### PROBLEM DETAILS
Reproduce exactly the lines below from the one containing "Q: What does ML-DFT-PBEsol" through the one containing "Q: What does ML-r2SCAN+rVV10 give for amorphous", including both, and nothing else.

↓↓↓

ML-r2SCAN with HSE06's shift predicts that amorphous La–Zr–P–Ta–O (10.9 at.% La, 9.2 at.% Zr, 7.6 at.% P, 5.3 at.% Ta and 67 at.% O) (remark: a learned potential made the glass; this method failed a lab check) has an estimated Tauc gap energy E<sub>T</sub> of 5.32 eV.
ML-r2SCAN with HSE06's shift gives amorphous Al81Hf13Ta6 oxide (remark: a learned potential made the glass; this method failed a lab check) an estimated Tauc gap energy E<sub>T</sub> of 5.42 eV.
ML-r2SCAN with HSE06's shift predicts that amorphous Bi–Sn–Ti–O (16.2 at.% Bi, 14.4 at.% Sn, 5.4 at.% Ti and 64 at.% O) (remark: a learned potential made the glass; this method failed a lab check) has an estimated Tauc gap energy E<sub>T</sub> of 3.41 eV.
ML-r2SCAN with HSE06's shift predicts that amorphous Si72Ta28 oxide (remark: a learned potential made the glass; this method failed a lab check) has an estimated Tauc gap energy E<sub>T</sub> of 5.38 eV.
ML-r2SCAN with HSE06's shift predicts that amorphous Zn–W–Si–Sn–O (11.7 at.% Zn, 8.3 at.% W, 7.6 at.% Si, 6.9 at.% Sn and 65.5 at.% O) (remark: a learned potential made the glass; this method failed a lab check) has an estimated Tauc gap energy E<sub>T</sub> of 4.10 eV.
ML-r2SCAN with HSE06's shift predicts that amorphous MgTe (atomic ratio Mg:Te = 26:74) (remark: a learned potential made the glass; this method failed a lab check) has an estimated Tauc gap energy E<sub>T</sub> of 1.12 eV.
ML-r2SCAN with HSE06's shift gives amorphous YSiTe (atomic ratio Y:Si:Te = 10:77:13) (remark: a learned potential made the glass; this method failed a lab check) an estimated Tauc gap energy E<sub>T</sub> of 1.23 eV.
ML-r2SCAN with HSE06's shift predicts that amorphous Ti–Hf–Zr–O–N (19.8 at.% Ti, 15 at.% Hf, 2.6 at.% Zr, 38.2 at.% O and 24.4 at.% N) (remark: a learned potential made the glass; this method failed a lab check) has an estimated Tauc gap energy E<sub>T</sub> of 3.11 eV.
ML-r2SCAN with HSE06's shift gives amorphous Ge–Sr–O–N (30.6 at.% Ge, 12.5 at.% Sr, 23.3 at.% O and 33.6 at.% N) (remark: a learned potential made the glass; this method failed a lab check) an estimated Tauc gap energy E<sub>T</sub> of 3.28 eV.
ML-r2SCAN with HSE06's shift gives amorphous Zr–La–O–N (27.9 at.% Zr, 7.9 at.% La, 57.1 at.% O and 7.1 at.% N) (remark: a learned potential made the glass; this method failed a lab check) an estimated Tauc gap energy E<sub>T</sub> of 3.93 eV.
ML-r2SCAN with HSE06's shift gives amorphous Si–Ca–Y–O (20.2 at.% Si, 10.7 at.% Ca, 7.2 at.% Y and 61.9 at.% O) (remark: a learned potential made the glass; this method failed a lab check) an estimated Tauc gap energy E<sub>T</sub> of 6.40 eV.
ML-r2SCAN with HSE06's shift predicts that amorphous B78S22 oxide (remark: a learned potential made the glass; this method failed a lab check) has an estimated Tauc gap energy E<sub>T</sub> of 7.33 eV.
ML-r2SCAN with HSE06's shift gives amorphous GaGeTe (atomic ratio Ga:Ge:Te = 9:5:86) (remark: a learned potential made the glass; this method failed a lab check) an estimated Tauc gap energy E<sub>T</sub> of 0.58 eV.
ML-r2SCAN with HSE06's shift predicts that amorphous Y–Si–Al–Ba–O (19.6 at.% Y, 11.5 at.% Si, 3.8 at.% Al, 3.5 at.% Ba and 61.6 at.% O) (remark: a learned potential made the glass; this method failed a lab check) has an estimated Tauc gap energy E<sub>T</sub> of 5.91 eV.
ML-r2SCAN with HSE06's shift predicts that amorphous Ni50Al36La14 oxynitride with 28% N (remark: a learned potential made the glass; this method failed a lab check) has an estimated Tauc gap energy E<sub>T</sub> of 3.55 eV.
ML-r2SCAN with HSE06's shift predicts that amorphous Li–Si–Pb–O (19.7 at.% Li, 18.3 at.% Si, 7.8 at.% Pb and 54.2 at.% O) (remark: a learned potential made the glass; this method failed a lab check) has an estimated Tauc gap energy E<sub>T</sub> of 4.47 eV.
ML-r2SCAN with HSE06's shift gives amorphous Si–Ca–B–O–N (24.9 at.% Si, 11.5 at.% Ca, 3.2 at.% B, 49.6 at.% O and 10.9 at.% N) (remark: a learned potential made the glass; this method failed a lab check) an estimated Tauc gap energy E<sub>T</sub> of 5.76 eV.
ML-r2SCAN with HSE06's shift gives amorphous SeS (atomic ratio Se:S = 69:31) (remark: a learned potential made the glass; this method failed a lab check) an estimated Tauc gap energy E<sub>T</sub> of 1.69 eV.
ML-r2SCAN with HSE06's shift gives amorphous As10In4S59F27 (remark: a learned potential made the glass; this method failed a lab check) an estimated Tauc gap energy E<sub>T</sub> of 2.74 eV.
ML-r2SCAN with HSE06's shift predicts that amorphous Hf60Nb27Si13 oxide (remark: a learned potential made the glass; this method failed a lab check) has an estimated Tauc gap energy E<sub>T</sub> of 4.43 eV.
ML-r2SCAN with HSE06's shift gives amorphous Hf57La22Nb21 oxide (remark: a learned potential made the glass; this method failed a lab check) an estimated Tauc gap energy E<sub>T</sub> of 4.55 eV.
ML-r2SCAN with HSE06's shift gives amorphous La–B–Ti–O (28.7 at.% La, 7.5 at.% B, 3.1 at.% Ti and 60.6 at.% O) (remark: a learned potential made the glass; this method failed a lab check) an estimated Tauc gap energy E<sub>T</sub> of 4.82 eV.
ML-r2SCAN with HSE06's shift predicts that amorphous Sn–In–W–O (15.6 at.% Sn, 15.2 at.% In, 3.8 at.% W and 65.4 at.% O) (remark: a learned potential made the glass; this method failed a lab check) has an estimated Tauc gap energy E<sub>T</sub> of 2.86 eV.
ML-r2SCAN with HSE06's shift gives amorphous Te–Lu–O (22.7 at.% Te, 12.8 at.% Lu and 64.5 at.% O) (remark: a learned potential made the glass; this method failed a lab check) an estimated Tauc gap energy E<sub>T</sub> of 3.79 eV.
ML-r2SCAN with HSE06's shift predicts that amorphous Si–La–Hf–Sr–O (13.4 at.% Si, 10.4 at.% La, 7.1 at.% Hf, 6.3 at.% Sr and 62.8 at.% O) (remark: a learned potential made the glass; this method failed a lab check) has an estimated Tauc gap energy E<sub>T</sub> of 5.97 eV.
ML-r2SCAN with HSE06's shift predicts that amorphous SiTeSe (atomic ratio Si:Te:Se = 3:3:94) (remark: a learned potential made the glass; this method failed a lab check) has an estimated Tauc gap energy E<sub>T</sub> of 1.40 eV.
ML-r2SCAN with HSE06's shift gives amorphous Sb36Ag4S60 (remark: a learned potential made the glass; this method failed a lab check) an estimated Tauc gap energy E<sub>T</sub> of 1.81 eV.
ML-r2SCAN with HSE06's shift predicts that amorphous AgGaTe (atomic ratio Ag:Ga:Te = 40:13:47) (remark: a learned potential made the glass; this method failed a lab check) has an estimated Tauc gap energy E<sub>T</sub> of 0.76 eV.
ML-r2SCAN with HSE06's shift gives amorphous BiSbTe (atomic ratio Bi:Sb:Te = 17:50:33) (remark: a learned potential made the glass; this method failed a lab check) an estimated Tauc gap energy E<sub>T</sub> of 0.40 eV.
ML-r2SCAN with HSE06's shift predicts that amorphous Hf–Sr–O (24.8 at.% Hf, 12.8 at.% Sr and 62.4 at.% O) (remark: a learned potential made the glass; this method failed a lab check) has an estimated Tauc gap energy E<sub>T</sub> of 5.49 eV.
ML-r2SCAN with HSE06's shift predicts that amorphous Y61Zr23Hf11Au5 oxide (remark: a learned potential made the glass; this method failed a lab check) has an estimated Tauc gap energy E<sub>T</sub> of 4.69 eV.
ML-r2SCAN with HSE06's shift gives amorphous Sn₄₁Te₃₁Se₁₃S₁₅ (at.%) (remark: a learned potential made the glass; this method failed a lab check) an estimated Tauc gap energy E<sub>T</sub> of 0.65 eV.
# Learned estimates of DFT results for materials that may not exist (not simulated directly)

We ran ML-r2SCAN with HSE06 band edges on interstitial H in SrSc2(SeO3)4 (P-1) (in the growth that favours it most) (remark: further charges may be stable) and found that its formation energy with Fermi level in mid gap is 1.1 eV.

When Sb on the Bi site (Sb_{Bi}) in Bi1 Li7 Se2 (P63/mmc) (in the growth that favours it most) is calculated with ML-r2SCAN+rVV10 with HSE06 band edges (remark: further charges may be stable), the formation energy with Fermi level in mid gap is -0.2 eV.

When an interstitial H atom (H_{i}) in Cl1 S1 Sr1 (Immm) is calculated with an ML model of the study of a defect (r2SCAN+rVV10, against HSE06's band edges) (remark: further charges may be stable), the defect's formation energy in mid-gap, under the growth that favours it is 1.5 eV.

We ran ML-r2SCAN with HSE06 band edges on Sb on Lu's site in LuSbO4 (C2/c) (in the growth that favours it most) (remark: further charges may be stable) and found that its formation energy with Fermi level in mid gap is 0.2 eV.

We ran an ML model of the study of a defect (r2SCAN, against HSE06's band edges, with one trapped carrier's self-interaction removed) on a Cs vacancy (V_{Cs}) in Cl1 Cs1 (Cmcm) (remark: further charges may be stable) and found that its defect's formation energy in mid-gap, under the growth that favours it is -0.1 eV.

When Ge on As's site in As2Se3 (P21/c) is calculated with an ML model of the study of a defect (r2SCAN+rVV10, against HSE06's band edges, with one trapped carrier's self-interaction removed) (remark: further charges may be stable), the defect's formation energy in mid-gap, under the growth that favours it is 0.7 eV.

We ran ML-r2SCAN+rVV10 with HSE06 band edges on Ag on the Zn site (Ag_{Zn}) in Se1 Te1 Zn2 (P3m1) (in the growth that favours it most) (remark: further charges may be stable) and found that its formation energy with Fermi level in mid gap is 0.1 eV.

We ran ML-r2SCAN+rVV10 with HSE06 band edges on Sc on the Sn site (Sc_{Sn}) in Ag2 Se1 Sn1 Te2 (Cmc21) (in the growth that favours it most) (remark: further charges may be stable) and found that its formation energy with Fermi level in mid gap is 1.1 eV.

When an interstitial H atom (H_{i}) in O1 Se1 Zr1 (P213) is calculated with an ML model of the study of a defect (r2SCAN, against HSE06's band edges) (remark: further charges may be stable), the defect's formation energy in mid-gap, under the growth that favours it is 1.7 eV.

We ran ML-r2SCAN+rVV10 with HSE06 band edges on Se on the P site (Se_{P}) in In1 P1 (F-43m) (in the growth that favours it most) (remark: further charges may be stable) and found that its formation energy with Fermi level in mid gap is -0.1 eV.

We ran ML-r2SCAN with HSE06 band edges on P on the Se site (P_{Se}) in Na1 O6 Sc1 Se2 (Pnma) (in the growth that favours it most) (remark: further charges may be stable) and found that its formation energy with Fermi level in mid gap is 1.8 eV.

When interstitial O in La5Mo2O12 (P1) (in the growth that favours it most) is calculated with ML-r2SCAN with HSE06 band edges (remark: further charges may be stable), the formation energy with Fermi level in mid gap is 0.7 eV.

When interstitial Be in Cs3GeSe3 (C2/m) is calculated with an ML model of the study of a defect (r2SCAN+rVV10, against HSE06's band edges) (remark: further charges may be stable), the defect's formation energy in mid-gap, under the growth that favours it is 2.1 eV.

We ran ML-r2SCAN with HSE06 band edges on F on O's site in C18H14ClNO2 (P21) (in the growth that favours it most) (remark: further charges may be stable) and found that its formation energy with Fermi level in mid gap is 1.6 eV.

When K on the Ba site (K_{Ba}) in Ba2 Bi2 O5 (P21/c) (in the growth that favours it most) is calculated with ML-r2SCAN with HSE06 band edges (remark: further charges may be stable), the formation energy with Fermi level in mid gap is 0.0 eV.

When interstitial Co in Y2TiO5 (Pnma) is calculated with an ML model of the study of a defect (r2SCAN, against HSE06's band edges) (remark: further charges may be stable), the defect's formation energy in mid-gap, under the growth that favours it is 1.6 eV.

We ran ML-r2SCAN with HSE06 band edges on B on the Mg site (B_{Mg}) in Mg2 N3 Nb1 (C2/c) (in the growth that favours it most) (remark: further charges may be stable) and found that its formation energy with Fermi level in mid gap is 1.2 eV.

When S on the F site (S_{F}) in F3 K1 Mg1 (Pm-3m) (in the growth that favours it most) is calculated with ML-r2SCAN with HSE06 band edges (remark: further charges may be stable), the formation energy with Fermi level in mid gap is 3.5 eV.

We ran ML-r2SCAN with HSE06 band edges on Ga on Cu's site in CuGa2AsSe2 (I-4m2) (in the growth that favours it most) (remark: further charges may be stable) and found that its formation energy with Fermi level in mid gap is 0.7 eV.

When Lu on the Tl site (Lu_{Tl}) in Nb12 O33 Ta1 Tl1 (Pmmm) (in the growth that favours it most) is calculated with ML-r2SCAN with HSE06 band edges (remark: further charges may be stable), the formation energy with Fermi level in mid gap is -0.3 eV.

We ran an ML model of the study of a defect (r2SCAN+rVV10, against HSE06's band edges) on Er on the Cd site (Er_{Cd}) in Cd3 Te4 Zn1 (I-42m) (remark: further charges may be stable) and found that its defect's formation energy in mid-gap, under the growth that favours it is 1.0 eV.

We ran ML-r2SCAN with HSE06 band edges on interstitial Sn (Sn_{i}) in S2 Sn1 (I-42d) (in the growth that favours it most) (remark: further charges may be stable) and found that its formation energy with Fermi level in mid gap is 1.1 eV.

We ran ML-r2SCAN+rVV10 with HSE06 band edges on N on the O site (N_{O}) in O1 Pb1 (P4/nmm) (in the growth that favours it most) (remark: further charges may be stable) and found that its formation energy with Fermi level in mid gap is 2.6 eV.

When Li on the Sr site (Li_{Sr}) in Ca1 P2 Sr2 (Ibam) (in the growth that favours it most) is calculated with ML-r2SCAN+rVV10 with HSE06 band edges (remark: further charges may be stable), the formation energy with Fermi level in mid gap is 0.9 eV.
Task: estimate the ML-DFT-r2SCAN result for monoclinic ErLiO2 (at 300 K).
Answer: isotopically pure lattice thermal conductivity 5.9 W/(m K)

Q: What does an ML model of a dielectric-dependent hybrid + SOC give for the LaYO3/KTaO3 heterojunction (substrate: BiLuO3(001)) (remark: this method failed a lab check)?
A: The hole barrier from the first layer into the second is -0.20 eV.

Task: estimate the ML model of the study of adsorption in HSE06 (starting from r2SCAN+rVV10's structures) result for the (100) Pd3BiAgS8 surface (space group No. 81).
Answer: adsorption energy of O by HSE06 1.58 eV

Task: estimate the ML-r2SCAN+rVV10 with HSE06 band edges result for the TiAlN2(001) [rock salt (100)]/AlAsO4(01-12) interface (remark: this method failed a lab check).
Answer: electron barrier 1.17 eV

Q: What does ML-r2SCAN+rVV10 give for the HfN(100)/ML SnS contact?
A: The unrelaxed work of separation is 1.93 J/m².

Q: What does ML-DFT-PBEsol give for SrScZn2Ga2 (space group P-3m1)?
A: The bulk modulus is 63 GPa.

Task: estimate the ML-DFT-r2SCAN result for Li2CuAsO4 (space group P1).
Answer: static dielectric constant 7.5

Q: What does ML-DFT-r2SCAN give for Ga6In6Nb10B5 (space group No. 191)?
A: The estimated band gap is 0.00 eV.

Task: estimate the ML-r2SCAN+rVV10 with HSE06 band edges result for monolayer α-In2Se3 (octahedral In down) on HfN(100) (remark: this method failed a lab check).
Answer: electron barrier -0.43 eV

Q: What does ML-DFT-r2SCAN give for glassy ZrSiON (23.7 at.% Zr, 15.1 at.% Si, 28.1 at.% O and 33 at.% N) (remark: a learned potential made the glass)?
A: The static dielectric constant is 20.1.

Q: What does ML-r2SCAN+rVV10 give for amorphous Hf70Sn30 oxide (remark: a learned potential made the glass)?
A: The formation energy is -3.11 eV/atom.

Q: What does ML-r2SCAN+rVV10 with HSE06 band edges give for Bi(0001) on NaCl(001) (rock salt structure)?
A: The electron barrier is 3.16 eV.

Q: What does ML-DFT-HSE06 give for MoSc7Y8O24 (space group No. 87)?
A: The estimated band gap is 2.83 eV.

Q: What does ML-r2SCAN and r2SCAN+rVV10 give for CuScSrSe4 (space group Ama2)?
A: The electronic permittivity is 10.5.

Q: What does ML-DFT-r2SCAN give for SnNiMg2 (space group No. 194)?
A: The plasma frequency is 4.58 eV.

Q: What does ML-r2SCAN+rVV10 give for Mg2AsBr (space group No. 122)?
A: The hole mass is 1.93 m_e.

Task: estimate the ML-DFT-r2SCAN result for tetragonal TaAgO3.
Answer: estimated band gap 2.11 eV

Q: What does ML-r2SCAN+rVV10 give for C15H21Ru2P (space group P-1)?
A: The formation energy is -0.04 eV/atom.

Q: What does ML-DFT-r2SCAN give for Mg2CdF6 (space group No. 162)?
A: The static dielectric constant is 6.03.

Q: What does ML-PBEsol+U, on the structure from r2SCAN+U give for CrMg15O16 (space group No. 115)?
A: The electronic permittivity is 3.30.

Task: estimate the ML-DFT-r2SCAN result for CuAlPbGeN4 (space group I-4).
Answer: bulk modulus 163 GPa

Q: What does ML-DFT-r2SCAN give for crystalline Ti3Al on top of amorphous HfSiO4 (remark: a learned potential made the glass)?
A: The unrelaxed work of separation is 3.01 J/m².

Task: estimate the ML-r2SCAN+rVV10 result for In3CdO5F (space group No. 24) (remark: without LO-TO splitting).
Answer: highest zone-center phonon 633 cm-1

Task: estimate the ML-r2SCANh result for WBaO4 (space group No. 88).
Answer: static dielectric constant 8.6

Q: What does ML-r2SCAN and r2SCAN+rVV10 give for Zn8TeSe2S5 (space group No. 1)?
A: The static dielectric constant is 9.1.

Q: What does ML-DFT-r2SCAN give for V8C3O3N (space group R-3m)?
A: The plasma frequency is 2.90 eV.

Task: estimate the ML-DFT-r2SCAN result for the (110) Cd2HgY surface (space group No. 63).
Answer: work function 3.95 eV

Task: estimate the ML-DFT-HSE06 result for Sr7Na2K8Cl3F21 (space group No. 25).
Answer: estimated band gap 7.14 eV

Task: estimate the ML-DFT-r2SCAN result for Au3Be on top of amorphous ZrO2 (remark: a learned potential made the glass).
Answer: unrelaxed work of separation 1.81 J/m²

Task: estimate the ML-DFT-HSE06 result for the (110) surface of LaBO3 (space group Ama2) (from the bulk band edges).
Answer: ionization potential 6.83 eV

Q: What does ML-r2SCAN, from the Fermi surface give for Cd3Au4Si (space group No. 139)?
A: The mean plasma frequency is 6.93 eV.

Task: estimate the ML model of a learned potential result for glassy lanthanum aluminum silicon oxide (Al/(La+Al+Si) = 0.32, Si/(La+Al+Si) = 0.12).
Answer: density 4.95 g/cm³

↑↑↑

### RESULT OF THE EXERCISE
Q: What does ML-DFT-PBEsol give for SrScZn2Ga2 (space group P-3m1)?
A: The bulk modulus is 63 GPa.

Task: estimate the ML-DFT-r2SCAN result for Li2CuAsO4 (space group P1).
Answer: static dielectric constant 7.5

Q: What does ML-DFT-r2SCAN give for Ga6In6Nb10B5 (space group No. 191)?
A: The estimated band gap is 0.00 eV.

Task: estimate the ML-r2SCAN+rVV10 with HSE06 band edges result for monolayer α-In2Se3 (octahedral In down) on HfN(100) (remark: this method failed a lab check).
Answer: electron barrier -0.43 eV

Q: What does ML-DFT-r2SCAN give for glassy ZrSiON (23.7 at.% Zr, 15.1 at.% Si, 28.1 at.% O and 33 at.% N) (remark: a learned potential made the glass)?
A: The static dielectric constant is 20.1.

Q: What does ML-r2SCAN+rVV10 give for amorphous Hf70Sn30 oxide (remark: a learned potential made the glass)?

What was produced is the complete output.